=== What is being asked ===
Output verbatim the line with "2A_dip) 0.83 MHz |" together with every line beneath it, ending at the last line of the entries.

··· Source data ···

Calculated properties

| Compound | Space group | System | Theory | Remark | Result |
|---|---|---|---|---|---|
| amorphous InGaZnO4 with 6.9 OH per nm² | - | reaction O-H* + TiCl4 → O-TiCl3* + HCl (first ligand exchange), 1.16 nm² cell | RPBE//r2SCAN+rVV10 | r2SCAN+rVV10 missed its lab check on barriers; a barrierless path may exist; one patch of a glass that a learned potential made; other bonds change too | reaction barrier referenced to the starting point of the path 1.12 eV; ΔE‡ measured from the infinitely separated reactants 1.29 eV; reverse barrier from the adsorbed products 0.56 eV; ΔE‡_overall, largest rise from any state to a subsequent one, desorption step included 1.29 eV |
| alpha-cristobalite SiO2 (101) surface, single silanol coverage 4.9 /nm² | - | reaction O-HfCl(OH)2* + H2O → O-Hf(OH)3* + HCl (co-reactant's ligand exchange; following O-H* + HfCl4 → O-HfCl3* + HCl and then O-HfCl3* + H2O → O-HfCl2(OH)* + HCl and then O-HfCl2(OH)* + H2O → O-HfCl(OH)2* + HCl; the grafted Hf is bonded to one O and one OH of the surface), surface supercell of 1.63 nm² | ωB97M-V//r2SCAN+rVV10 | not checked against measurements | pre-reaction adsorption energy, negative when bound -0.80 eV; energy of the separated products relative to the separated reactants 0.38 eV; E_rxn with the gaseous product still adsorbed, relative to the separated reactants 0.07 eV; desorption energy of the gas-phase product 0.31 eV |
| N adatom on Rh(110) | - | N areal density 1.6 nm⁻², minimum-energy site | rev-vdW-DF2 | - | vertical offset of N above the highest atoms of the clean substrate 1.23 Å; distance from the nitrogen atom to its nearest rhodium neighbor 1.80 Å; Bader effective charge of N -0.59 e |
| pristine cobalt (0001) substrate | - | surface Co atom (bonded to 9 Co, and to N and Si of the adsorbate; 0.2 Å above the adsorbate-free surface's top heavy atom; one of 2 alike) beside reacted SiH(NMe2)3 (split into C6H18N3Si (on Co) and H (on Co)), coverage 1.19 × 10¹⁴ cm⁻² | r2SCAN+rVV10 | other products may be lower | min. Co-Co bond distance 2.44 Å; Co-Co bond length (max) 2.57 Å; cobalt–nitrogen bond distance to the adsorbate 2.15 Å; cobalt–silicon bond distance to the adsorbate 2.51 Å |
| amorphous HfO2 with 6.7×10¹⁴ OH/cm² | - | reaction Hf(NEtMe)4 → HfC12H32N4(H)* (in which the surface's O-H bond parts, with what it took from the surface in brackets; Hf(NEtMe)4 = tetrakis(ethylmethylamido)hafnium) at a full inhibitor layer of butanethiol (bound by BuSH + OH* → C4H9S* + H2O; 3.3 per nm²), 10 Pa gas pressure, 1.19 nm² cell | transition-state theory on ωB97M-V//r2SCAN+rVV10 | not checked against measurements; from a constrained structure, not a true saddle; one patch of a glass that a learned potential made; the product can fall back, so it assumes a further step that takes 1 s; the top may be a constrained point on the way into the layer; with estimated vibrations | lg(r_net / s⁻¹) per site, competing pathways excluded, T = 150 °C 0.3; lg(r_net / s⁻¹) per site, competing pathways excluded, T = 250 °C -2.6; lg(r_net / s⁻¹) per site, competing pathways excluded, T = 350 °C -5.4 |
| AlH(CH3)F(ads) on RuAl(100) with Al termination | - | - | detailed balance with unit sticking on r2SCAN+rVV10//rev-vdW-DF2 | the same calculation in rev-vdW-DF2 missed its lab check on binding energies | common logarithm of the desorption rate coefficient k_des in s⁻¹ at 200 °C -9.0; common logarithm of the desorption rate coefficient k_des in s⁻¹ at 300 °C -4.3; common logarithm of the desorption rate coefficient k_des in s⁻¹ at 400 °C -1.0 |
| Sc (single atom) / free-standing pristine 1L 1T-PtSe2 | - | - | RPBE on r2SCAN+rVV10 geometries | not checked against measurements; may not be converged; a trap on the path costs more to leave | penetration barrier through the sheet from the landing site 0.24 eV |
| wurtzite AlN with Lu on 33.3% of the cation sites | - | (0001) film at +2% biaxial strain, one quasi-random Al32Lu16N48 cell, lowest unconstrained path found for polarization reversal in 48 formula units | r2SCAN meta-GGA | not checked against measurements | activation barrier for ferroelectric switching 44.7 meV per formula unit |
| β-Ga2O3 | - | Li(Ga) center, Ga tetrahedral site, q = -2, defect density 1e20 cm⁻³, without phonon–carrier scattering | PBEsol (partly with r2SCAN force constants) + T-matrix and Boltzmann transport | the same calculation in r2SCAN missed its lab check on dopants that give free carriers; the defect's scattering is probably a little low; the change in the bonds probably reaches beyond the atoms calculated; the longest shear waves are probably too slow | mean defect scattering rate of 1 THz phonons 0.47 ns⁻¹ |
| aluminum nitride AlN | P63mc | 1/3[2-1-10](0001) slip, shuffle set | PBEsol on r2SCAN geometries | not checked against measurements | unstable stacking energy, atoms relaxed only perpendicular to the fault plane 2575 mJ/m² |
| gas-phase reaction GaMeF2 → GaMeF + F | - | - | PBE0-D3(BJ) | not checked against measurements | bond dissociation enthalpy, ΔH_298 519.2 kJ/mol; ΔrS(298 K, 1 bar) 139 J/(mol K) |
| gas-phase fragmentation of the ZnCl(NiPr2)⁻ anion to ZnCl⁻ and neutral NiPr2 | - | - | ωB97M-V//ωB97X-D3(BJ) | not checked against measurements | energy of dissociation at 0 K 1.26 eV |
| β-Si3N4 | - | Ti(Si) center, charge -1, spin 1/2, about Cs symmetry, nucleus: Si with 4 N at 1.68 to 1.76 Å, 3.0 Å from the atom with the most spin, mean of 2 alike | PBEsol on HSE06 geometries | the isotropic part lacks core polarization | isotropic hyperfine constant a(²⁹Si) -23.3 MHz; A_dip(²⁹Si) (A∥ = A_iso + 2A_dip) 0.83 MHz |
| Ta(NH)Cl4(ads) → TaCl4(ads) + NH(ads) on ε-TaN(10-11) (N termination) | - | - | harmonic transition-state theory on rev-vdW-DF2 | this method missed its lab check on barriers; the barrier may be far too high, as the path may not begin at the reactant's lowest pose | log10 kb (s⁻¹ per site, unit coverages) at 300 °C -5.8 |
| the gas-phase ion-pair formation e⁻ + AlFBr2 → AlFBr⁺ + Br⁻ + e⁻ | - | - | r2SCAN-D4//ωB97X-D3(BJ) | not checked against measurements | Eth (thermochemical, 0 K) 9.02 eV |
| elementary step CH3C(O)C(CH)CH2* + O* → CH2C(CH)C(CH2)O* + OH* on Ru(10-11) | - | - | harmonic transition-state theory on RPBE//rev-vdW-DF2 | the barrier may be too low, as DFT didn't follow the whole path | log10(kf/s⁻¹) at 200 °C, per site at unit coverages 0.8; log10(kf/s⁻¹) at 300 °C, per site at unit coverages 2.9; log10(kf/s⁻¹) at 400 °C, per site at unit coverages 4.4; log10 kb (s⁻¹ per site, unit coverages) at 300 °C 6.9 |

···

=== Answer to the exercise ===
| β-Si3N4 | - | Ti(Si) center, charge -1, spin 1/2, about Cs symmetry, nucleus: Si with 4 N at 1.68 to 1.76 Å, 3.0 Å from the atom with the most spin, mean of 2 alike | PBEsol on HSE06 geometries | the isotropic part lacks core polarization | isotropic hyperfine constant a(²⁹Si) -23.3 MHz; A_dip(²⁹Si) (A∥ = A_iso + 2A_dip) 0.83 MHz |
| Ta(NH)Cl4(ads) → TaCl4(ads) + NH(ads) on ε-TaN(10-11) (N termination) | - | - | harmonic transition-state theory on rev-vdW-DF2 | this method missed its lab check on barriers; the barrier may be far too high, as the path may not begin at the reactant's lowest pose | log10 kb (s⁻¹ per site, unit coverages) at 300 °C -5.8 |
| the gas-phase ion-pair formation e⁻ + AlFBr2 → AlFBr⁺ + Br⁻ + e⁻ | - | - | r2SCAN-D4//ωB97X-D3(BJ) | not checked against measurements | Eth (thermochemical, 0 K) 9.02 eV |
| elementary step CH3C(O)C(CH)CH2* + O* → CH2C(CH)C(CH2)O* + OH* on Ru(10-11) | - | - | harmonic transition-state theory on RPBE//rev-vdW-DF2 | the barrier may be too low, as DFT didn't follow the whole path | log10(kf/s⁻¹) at 200 °C, per site at unit coverages 0.8; log10(kf/s⁻¹) at 300 °C, per site at unit coverages 2.9; log10(kf/s⁻¹) at 400 °C, per site at unit coverages 4.4; log10 kb (s⁻¹ per site, unit coverages) at 300 °C 6.9 |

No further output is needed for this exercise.